About this exercise
Filter the records down to the lines that hold the word "structures", and copy each of those lines.

++++++++++

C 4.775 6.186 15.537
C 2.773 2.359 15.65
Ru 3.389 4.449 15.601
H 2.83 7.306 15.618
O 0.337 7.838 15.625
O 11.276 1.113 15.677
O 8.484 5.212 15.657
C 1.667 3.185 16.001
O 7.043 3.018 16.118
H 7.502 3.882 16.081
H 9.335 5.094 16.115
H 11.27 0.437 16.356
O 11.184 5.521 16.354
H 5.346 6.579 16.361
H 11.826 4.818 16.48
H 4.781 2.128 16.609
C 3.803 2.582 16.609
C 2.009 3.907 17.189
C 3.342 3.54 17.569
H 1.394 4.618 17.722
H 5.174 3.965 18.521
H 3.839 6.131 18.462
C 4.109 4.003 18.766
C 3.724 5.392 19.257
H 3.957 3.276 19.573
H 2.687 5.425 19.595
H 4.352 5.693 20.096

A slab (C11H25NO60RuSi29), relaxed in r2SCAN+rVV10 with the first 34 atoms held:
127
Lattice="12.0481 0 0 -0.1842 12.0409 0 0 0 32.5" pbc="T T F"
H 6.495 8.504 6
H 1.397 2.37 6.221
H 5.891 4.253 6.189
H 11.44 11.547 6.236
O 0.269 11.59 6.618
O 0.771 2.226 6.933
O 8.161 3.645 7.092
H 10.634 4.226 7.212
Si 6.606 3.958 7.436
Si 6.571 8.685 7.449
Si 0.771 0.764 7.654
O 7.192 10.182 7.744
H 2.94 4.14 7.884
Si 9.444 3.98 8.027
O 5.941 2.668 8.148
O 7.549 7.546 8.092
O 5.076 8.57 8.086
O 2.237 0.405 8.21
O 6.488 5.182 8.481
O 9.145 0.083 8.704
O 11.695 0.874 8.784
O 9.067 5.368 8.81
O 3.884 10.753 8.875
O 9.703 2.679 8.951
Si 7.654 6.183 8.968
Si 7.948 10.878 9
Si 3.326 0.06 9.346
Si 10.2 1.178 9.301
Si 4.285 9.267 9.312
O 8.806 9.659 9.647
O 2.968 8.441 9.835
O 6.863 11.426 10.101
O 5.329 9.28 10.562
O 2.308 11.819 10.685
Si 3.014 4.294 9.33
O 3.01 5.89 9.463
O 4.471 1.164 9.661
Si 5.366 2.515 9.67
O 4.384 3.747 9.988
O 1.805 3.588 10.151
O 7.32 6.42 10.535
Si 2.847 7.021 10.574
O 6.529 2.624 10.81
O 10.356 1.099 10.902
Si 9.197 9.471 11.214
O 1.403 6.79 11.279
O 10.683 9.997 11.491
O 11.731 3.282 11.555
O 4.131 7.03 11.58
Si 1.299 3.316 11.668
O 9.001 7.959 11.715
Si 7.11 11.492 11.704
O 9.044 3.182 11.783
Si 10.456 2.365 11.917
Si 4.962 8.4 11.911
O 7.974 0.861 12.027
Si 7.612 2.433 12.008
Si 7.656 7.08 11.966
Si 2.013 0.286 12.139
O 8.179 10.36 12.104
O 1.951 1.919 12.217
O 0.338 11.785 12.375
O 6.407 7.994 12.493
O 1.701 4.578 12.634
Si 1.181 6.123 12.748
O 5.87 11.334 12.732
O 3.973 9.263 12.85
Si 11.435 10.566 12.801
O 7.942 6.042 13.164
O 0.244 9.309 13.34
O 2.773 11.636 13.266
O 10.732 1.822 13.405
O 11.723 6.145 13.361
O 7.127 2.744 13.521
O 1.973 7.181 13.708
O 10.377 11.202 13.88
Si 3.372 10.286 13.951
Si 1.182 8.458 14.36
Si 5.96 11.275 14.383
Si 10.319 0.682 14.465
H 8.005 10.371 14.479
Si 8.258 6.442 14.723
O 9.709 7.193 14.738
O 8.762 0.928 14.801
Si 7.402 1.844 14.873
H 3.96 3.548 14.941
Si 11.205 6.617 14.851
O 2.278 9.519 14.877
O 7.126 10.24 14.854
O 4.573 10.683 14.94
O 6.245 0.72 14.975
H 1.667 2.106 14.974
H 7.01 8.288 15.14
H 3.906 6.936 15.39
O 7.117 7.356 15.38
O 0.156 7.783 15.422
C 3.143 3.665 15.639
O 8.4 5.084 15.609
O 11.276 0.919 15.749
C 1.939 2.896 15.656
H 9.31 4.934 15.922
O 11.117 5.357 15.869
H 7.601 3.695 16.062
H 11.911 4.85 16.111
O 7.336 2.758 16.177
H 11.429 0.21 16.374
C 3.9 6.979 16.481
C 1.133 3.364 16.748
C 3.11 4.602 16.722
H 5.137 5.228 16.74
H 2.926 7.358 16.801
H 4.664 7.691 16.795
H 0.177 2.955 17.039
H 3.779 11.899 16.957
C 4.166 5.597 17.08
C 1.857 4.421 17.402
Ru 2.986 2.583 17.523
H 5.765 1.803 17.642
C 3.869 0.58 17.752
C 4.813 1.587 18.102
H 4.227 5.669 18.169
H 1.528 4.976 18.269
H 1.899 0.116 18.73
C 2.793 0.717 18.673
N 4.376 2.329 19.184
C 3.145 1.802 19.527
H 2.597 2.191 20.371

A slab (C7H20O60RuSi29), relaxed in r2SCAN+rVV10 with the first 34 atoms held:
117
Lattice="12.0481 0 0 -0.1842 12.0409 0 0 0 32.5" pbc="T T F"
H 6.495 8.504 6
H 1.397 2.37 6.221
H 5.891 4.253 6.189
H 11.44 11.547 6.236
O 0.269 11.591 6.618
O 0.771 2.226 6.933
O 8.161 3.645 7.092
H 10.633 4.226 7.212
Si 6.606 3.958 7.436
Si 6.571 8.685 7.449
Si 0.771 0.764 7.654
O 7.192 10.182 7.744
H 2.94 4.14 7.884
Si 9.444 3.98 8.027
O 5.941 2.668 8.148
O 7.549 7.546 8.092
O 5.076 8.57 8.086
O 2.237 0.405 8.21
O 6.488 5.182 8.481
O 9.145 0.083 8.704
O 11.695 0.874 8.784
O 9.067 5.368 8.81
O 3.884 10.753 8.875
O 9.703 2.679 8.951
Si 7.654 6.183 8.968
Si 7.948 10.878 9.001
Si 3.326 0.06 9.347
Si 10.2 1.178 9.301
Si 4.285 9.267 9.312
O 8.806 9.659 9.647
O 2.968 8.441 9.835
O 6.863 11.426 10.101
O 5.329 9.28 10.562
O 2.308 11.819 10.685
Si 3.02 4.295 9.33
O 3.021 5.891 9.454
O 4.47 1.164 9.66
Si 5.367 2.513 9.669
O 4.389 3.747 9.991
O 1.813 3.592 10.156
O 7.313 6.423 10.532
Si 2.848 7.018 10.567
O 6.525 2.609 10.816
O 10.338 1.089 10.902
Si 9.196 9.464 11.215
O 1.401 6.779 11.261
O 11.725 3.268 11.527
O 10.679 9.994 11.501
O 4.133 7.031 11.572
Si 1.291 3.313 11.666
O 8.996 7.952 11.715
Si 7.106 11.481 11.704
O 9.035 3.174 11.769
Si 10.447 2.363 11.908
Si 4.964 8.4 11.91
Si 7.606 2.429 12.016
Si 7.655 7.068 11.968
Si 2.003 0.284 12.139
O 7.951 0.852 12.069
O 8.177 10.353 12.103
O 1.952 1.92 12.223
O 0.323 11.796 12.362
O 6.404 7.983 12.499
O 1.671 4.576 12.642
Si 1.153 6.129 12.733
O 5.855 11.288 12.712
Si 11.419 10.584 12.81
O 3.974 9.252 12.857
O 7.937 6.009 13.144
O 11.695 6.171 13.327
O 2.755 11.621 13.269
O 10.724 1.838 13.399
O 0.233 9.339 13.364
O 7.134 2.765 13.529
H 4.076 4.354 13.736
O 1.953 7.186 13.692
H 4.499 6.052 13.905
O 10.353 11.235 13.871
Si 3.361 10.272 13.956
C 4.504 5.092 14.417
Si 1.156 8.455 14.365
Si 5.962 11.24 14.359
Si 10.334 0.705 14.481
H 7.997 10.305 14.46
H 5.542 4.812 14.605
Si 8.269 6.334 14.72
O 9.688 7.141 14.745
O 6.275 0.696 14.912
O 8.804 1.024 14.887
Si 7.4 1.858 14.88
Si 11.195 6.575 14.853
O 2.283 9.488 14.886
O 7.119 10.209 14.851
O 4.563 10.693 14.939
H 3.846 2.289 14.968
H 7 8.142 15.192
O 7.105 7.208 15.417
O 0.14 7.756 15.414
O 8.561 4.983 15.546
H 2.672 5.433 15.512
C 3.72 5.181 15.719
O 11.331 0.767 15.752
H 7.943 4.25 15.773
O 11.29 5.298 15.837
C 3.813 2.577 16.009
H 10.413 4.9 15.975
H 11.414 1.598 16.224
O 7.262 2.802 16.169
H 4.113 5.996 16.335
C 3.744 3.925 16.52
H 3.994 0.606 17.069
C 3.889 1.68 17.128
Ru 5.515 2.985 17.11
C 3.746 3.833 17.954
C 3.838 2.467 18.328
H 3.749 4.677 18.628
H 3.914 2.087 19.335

++++++++++

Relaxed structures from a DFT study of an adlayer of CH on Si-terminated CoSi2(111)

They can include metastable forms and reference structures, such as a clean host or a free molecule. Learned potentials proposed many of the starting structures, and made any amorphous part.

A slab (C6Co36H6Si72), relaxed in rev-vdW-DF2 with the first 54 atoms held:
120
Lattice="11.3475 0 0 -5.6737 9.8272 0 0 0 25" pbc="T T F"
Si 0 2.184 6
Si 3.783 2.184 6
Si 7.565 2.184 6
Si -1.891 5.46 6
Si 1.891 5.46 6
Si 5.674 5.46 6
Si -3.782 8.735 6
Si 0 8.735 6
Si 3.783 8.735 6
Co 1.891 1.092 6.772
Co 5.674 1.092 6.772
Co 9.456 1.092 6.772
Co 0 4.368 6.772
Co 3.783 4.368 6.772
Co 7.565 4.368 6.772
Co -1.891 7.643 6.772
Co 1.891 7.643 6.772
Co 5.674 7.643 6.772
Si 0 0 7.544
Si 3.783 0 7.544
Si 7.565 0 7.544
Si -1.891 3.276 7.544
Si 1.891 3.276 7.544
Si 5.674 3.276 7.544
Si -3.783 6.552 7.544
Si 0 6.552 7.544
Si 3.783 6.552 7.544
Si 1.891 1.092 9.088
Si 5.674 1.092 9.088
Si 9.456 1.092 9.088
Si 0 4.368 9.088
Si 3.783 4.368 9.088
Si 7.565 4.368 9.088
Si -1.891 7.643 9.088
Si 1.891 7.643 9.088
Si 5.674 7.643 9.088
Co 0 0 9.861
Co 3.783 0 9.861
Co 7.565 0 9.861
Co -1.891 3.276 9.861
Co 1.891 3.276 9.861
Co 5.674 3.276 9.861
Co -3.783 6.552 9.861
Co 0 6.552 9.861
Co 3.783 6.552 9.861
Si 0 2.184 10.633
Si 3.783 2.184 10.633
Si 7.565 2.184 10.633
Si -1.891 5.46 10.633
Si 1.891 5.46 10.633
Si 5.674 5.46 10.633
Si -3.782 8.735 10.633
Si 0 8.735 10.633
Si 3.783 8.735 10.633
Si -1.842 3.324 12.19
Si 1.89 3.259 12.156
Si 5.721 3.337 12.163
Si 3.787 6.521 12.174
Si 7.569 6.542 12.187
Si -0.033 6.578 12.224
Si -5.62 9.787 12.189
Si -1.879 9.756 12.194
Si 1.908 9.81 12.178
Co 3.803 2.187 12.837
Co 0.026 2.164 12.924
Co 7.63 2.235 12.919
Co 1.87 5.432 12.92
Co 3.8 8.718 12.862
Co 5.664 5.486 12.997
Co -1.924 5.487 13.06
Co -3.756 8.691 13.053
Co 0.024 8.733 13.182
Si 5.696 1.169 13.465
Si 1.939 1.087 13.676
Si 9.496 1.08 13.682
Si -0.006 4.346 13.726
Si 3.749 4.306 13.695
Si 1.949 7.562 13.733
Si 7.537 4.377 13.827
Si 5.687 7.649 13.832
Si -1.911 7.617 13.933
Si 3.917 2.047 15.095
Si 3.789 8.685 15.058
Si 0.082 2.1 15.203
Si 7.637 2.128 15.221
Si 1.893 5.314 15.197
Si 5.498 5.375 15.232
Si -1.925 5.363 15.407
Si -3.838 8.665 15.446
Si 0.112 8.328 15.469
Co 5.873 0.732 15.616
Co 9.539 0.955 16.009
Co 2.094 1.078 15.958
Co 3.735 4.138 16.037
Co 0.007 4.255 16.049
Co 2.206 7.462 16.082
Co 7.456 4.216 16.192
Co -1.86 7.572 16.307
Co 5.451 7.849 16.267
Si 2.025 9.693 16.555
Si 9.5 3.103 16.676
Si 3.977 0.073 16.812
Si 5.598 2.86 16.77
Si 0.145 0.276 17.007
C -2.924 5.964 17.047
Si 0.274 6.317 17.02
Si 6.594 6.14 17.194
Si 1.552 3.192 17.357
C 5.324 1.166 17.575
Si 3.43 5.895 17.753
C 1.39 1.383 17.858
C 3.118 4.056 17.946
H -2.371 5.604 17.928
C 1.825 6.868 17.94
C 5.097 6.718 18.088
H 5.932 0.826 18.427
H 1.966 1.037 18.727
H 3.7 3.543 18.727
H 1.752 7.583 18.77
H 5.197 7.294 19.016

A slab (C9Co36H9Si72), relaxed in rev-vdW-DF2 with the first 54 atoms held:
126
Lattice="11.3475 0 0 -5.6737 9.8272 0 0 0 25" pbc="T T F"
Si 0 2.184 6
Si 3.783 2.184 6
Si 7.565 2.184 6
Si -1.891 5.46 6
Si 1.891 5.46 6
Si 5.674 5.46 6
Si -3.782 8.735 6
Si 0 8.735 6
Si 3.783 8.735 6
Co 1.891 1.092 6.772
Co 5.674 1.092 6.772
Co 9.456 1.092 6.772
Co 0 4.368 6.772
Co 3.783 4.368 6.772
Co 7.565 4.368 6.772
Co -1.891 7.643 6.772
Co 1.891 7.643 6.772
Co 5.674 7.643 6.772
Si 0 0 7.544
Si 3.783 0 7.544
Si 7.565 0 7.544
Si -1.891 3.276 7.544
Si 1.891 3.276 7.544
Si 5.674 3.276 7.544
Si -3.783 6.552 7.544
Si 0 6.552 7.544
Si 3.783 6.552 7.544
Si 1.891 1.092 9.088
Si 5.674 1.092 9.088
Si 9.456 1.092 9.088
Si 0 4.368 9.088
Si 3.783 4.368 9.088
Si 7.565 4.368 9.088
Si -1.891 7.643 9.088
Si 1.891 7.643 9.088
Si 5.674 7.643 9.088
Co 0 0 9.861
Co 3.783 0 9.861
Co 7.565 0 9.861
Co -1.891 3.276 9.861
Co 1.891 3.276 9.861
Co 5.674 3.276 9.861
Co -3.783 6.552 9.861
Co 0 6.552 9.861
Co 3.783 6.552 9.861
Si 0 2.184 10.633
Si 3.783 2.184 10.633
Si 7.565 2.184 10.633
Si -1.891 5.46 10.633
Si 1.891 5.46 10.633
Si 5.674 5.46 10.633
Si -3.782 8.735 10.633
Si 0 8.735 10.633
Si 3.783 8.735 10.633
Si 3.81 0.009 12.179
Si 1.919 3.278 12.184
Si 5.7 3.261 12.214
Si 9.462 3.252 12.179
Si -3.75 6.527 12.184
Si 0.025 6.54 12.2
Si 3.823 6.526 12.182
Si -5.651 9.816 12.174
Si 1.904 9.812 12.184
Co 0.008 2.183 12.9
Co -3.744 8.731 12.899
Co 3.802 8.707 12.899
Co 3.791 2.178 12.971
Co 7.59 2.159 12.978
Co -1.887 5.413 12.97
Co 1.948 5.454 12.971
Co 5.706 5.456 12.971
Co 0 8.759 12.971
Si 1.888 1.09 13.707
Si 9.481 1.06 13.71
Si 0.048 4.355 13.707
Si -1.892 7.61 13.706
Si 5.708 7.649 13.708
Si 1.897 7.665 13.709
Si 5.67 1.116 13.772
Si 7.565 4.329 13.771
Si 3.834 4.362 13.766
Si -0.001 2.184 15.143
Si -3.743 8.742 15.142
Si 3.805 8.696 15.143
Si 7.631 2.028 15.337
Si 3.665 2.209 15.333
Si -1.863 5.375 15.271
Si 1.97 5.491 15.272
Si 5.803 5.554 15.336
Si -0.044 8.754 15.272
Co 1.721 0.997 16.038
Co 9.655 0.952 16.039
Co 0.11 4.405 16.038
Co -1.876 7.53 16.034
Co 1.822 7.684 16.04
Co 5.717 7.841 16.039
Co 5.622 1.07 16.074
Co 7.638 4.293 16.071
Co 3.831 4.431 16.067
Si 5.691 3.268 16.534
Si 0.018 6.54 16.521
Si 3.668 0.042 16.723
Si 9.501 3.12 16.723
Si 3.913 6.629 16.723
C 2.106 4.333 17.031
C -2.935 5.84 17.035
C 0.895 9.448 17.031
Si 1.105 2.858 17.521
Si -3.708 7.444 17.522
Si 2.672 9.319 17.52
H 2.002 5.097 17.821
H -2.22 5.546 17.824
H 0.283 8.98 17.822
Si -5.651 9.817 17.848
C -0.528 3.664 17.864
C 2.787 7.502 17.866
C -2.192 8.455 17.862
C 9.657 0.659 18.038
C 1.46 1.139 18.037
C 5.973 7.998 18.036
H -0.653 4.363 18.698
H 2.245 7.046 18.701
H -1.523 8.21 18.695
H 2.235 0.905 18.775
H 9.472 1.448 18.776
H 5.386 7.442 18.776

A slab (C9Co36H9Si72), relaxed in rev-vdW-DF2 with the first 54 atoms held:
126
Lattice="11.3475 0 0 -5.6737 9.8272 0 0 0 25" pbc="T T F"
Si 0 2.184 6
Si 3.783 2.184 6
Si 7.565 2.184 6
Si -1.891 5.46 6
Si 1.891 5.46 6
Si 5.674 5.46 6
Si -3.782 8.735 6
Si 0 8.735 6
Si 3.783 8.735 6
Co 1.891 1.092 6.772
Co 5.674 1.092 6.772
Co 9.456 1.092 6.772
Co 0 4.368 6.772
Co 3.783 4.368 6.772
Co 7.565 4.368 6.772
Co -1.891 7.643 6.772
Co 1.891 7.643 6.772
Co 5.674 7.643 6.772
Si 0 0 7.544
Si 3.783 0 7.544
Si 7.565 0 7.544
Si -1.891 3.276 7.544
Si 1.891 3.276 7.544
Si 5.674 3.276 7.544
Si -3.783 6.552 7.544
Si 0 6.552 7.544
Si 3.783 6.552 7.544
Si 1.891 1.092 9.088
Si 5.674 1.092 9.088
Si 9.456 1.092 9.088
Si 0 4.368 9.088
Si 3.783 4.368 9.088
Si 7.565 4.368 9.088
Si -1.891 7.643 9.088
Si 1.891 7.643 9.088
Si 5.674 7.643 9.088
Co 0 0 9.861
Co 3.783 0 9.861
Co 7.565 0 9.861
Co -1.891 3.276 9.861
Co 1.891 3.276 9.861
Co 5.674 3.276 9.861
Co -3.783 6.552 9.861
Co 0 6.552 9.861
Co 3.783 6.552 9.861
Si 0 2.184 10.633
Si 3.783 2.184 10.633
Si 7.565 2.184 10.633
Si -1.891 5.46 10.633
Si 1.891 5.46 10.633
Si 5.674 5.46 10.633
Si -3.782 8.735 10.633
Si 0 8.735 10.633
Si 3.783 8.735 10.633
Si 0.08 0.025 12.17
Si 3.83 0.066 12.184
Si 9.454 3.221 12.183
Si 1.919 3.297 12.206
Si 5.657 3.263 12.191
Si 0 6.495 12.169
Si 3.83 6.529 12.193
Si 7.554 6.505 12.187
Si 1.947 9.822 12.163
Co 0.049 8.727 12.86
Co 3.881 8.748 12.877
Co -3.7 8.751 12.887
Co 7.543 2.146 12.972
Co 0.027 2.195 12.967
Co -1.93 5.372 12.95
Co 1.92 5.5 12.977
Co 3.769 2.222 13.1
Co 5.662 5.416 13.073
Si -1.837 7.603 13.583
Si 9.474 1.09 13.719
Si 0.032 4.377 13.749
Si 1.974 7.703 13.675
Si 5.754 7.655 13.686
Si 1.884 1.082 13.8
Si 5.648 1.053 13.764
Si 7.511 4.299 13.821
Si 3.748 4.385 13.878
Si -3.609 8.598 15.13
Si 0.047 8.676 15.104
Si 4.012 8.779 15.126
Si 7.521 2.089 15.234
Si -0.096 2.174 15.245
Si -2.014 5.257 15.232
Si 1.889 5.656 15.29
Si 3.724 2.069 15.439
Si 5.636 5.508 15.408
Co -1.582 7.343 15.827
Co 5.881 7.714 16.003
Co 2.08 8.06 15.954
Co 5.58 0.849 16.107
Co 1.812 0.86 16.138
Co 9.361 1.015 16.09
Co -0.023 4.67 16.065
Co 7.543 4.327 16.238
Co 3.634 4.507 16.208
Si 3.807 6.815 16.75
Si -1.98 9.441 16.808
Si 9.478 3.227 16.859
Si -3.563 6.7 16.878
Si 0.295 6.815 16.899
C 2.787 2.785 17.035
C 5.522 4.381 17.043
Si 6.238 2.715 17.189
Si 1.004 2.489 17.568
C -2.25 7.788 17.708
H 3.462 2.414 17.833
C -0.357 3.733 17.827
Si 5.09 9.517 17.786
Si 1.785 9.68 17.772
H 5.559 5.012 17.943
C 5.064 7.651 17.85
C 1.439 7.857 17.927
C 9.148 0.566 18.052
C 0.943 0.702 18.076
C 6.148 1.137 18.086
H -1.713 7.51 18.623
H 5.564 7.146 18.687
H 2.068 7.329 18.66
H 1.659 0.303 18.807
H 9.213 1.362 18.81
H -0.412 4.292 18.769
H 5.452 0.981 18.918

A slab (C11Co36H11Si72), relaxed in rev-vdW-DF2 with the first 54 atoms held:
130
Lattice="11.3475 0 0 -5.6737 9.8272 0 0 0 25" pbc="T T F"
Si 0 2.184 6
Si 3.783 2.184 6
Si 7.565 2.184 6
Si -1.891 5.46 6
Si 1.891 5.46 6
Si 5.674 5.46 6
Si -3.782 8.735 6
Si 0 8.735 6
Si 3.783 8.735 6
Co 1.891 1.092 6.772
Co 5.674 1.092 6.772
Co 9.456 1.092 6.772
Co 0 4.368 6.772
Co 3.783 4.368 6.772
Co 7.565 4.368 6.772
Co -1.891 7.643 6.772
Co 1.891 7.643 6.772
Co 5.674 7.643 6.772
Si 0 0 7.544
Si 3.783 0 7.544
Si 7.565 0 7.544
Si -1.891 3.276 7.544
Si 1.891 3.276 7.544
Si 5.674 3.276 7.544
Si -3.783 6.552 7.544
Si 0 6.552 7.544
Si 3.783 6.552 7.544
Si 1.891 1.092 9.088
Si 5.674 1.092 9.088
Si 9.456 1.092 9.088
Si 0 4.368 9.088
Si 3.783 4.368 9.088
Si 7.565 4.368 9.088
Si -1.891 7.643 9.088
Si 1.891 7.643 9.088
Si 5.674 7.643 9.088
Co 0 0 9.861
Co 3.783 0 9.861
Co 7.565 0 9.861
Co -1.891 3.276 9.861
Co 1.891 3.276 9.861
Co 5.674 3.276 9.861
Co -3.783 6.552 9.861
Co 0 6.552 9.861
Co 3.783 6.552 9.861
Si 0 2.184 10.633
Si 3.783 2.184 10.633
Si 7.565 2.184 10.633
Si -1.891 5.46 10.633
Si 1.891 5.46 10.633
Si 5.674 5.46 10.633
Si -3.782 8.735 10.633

++++++++++

Result of this exercise
Relaxed structures from a DFT study of an adlayer of CH on Si-terminated CoSi2(111)
They can include metastable forms and reference structures, such as a clean host or a free molecule. Learned potentials proposed many of the starting structures, and made any amorphous part.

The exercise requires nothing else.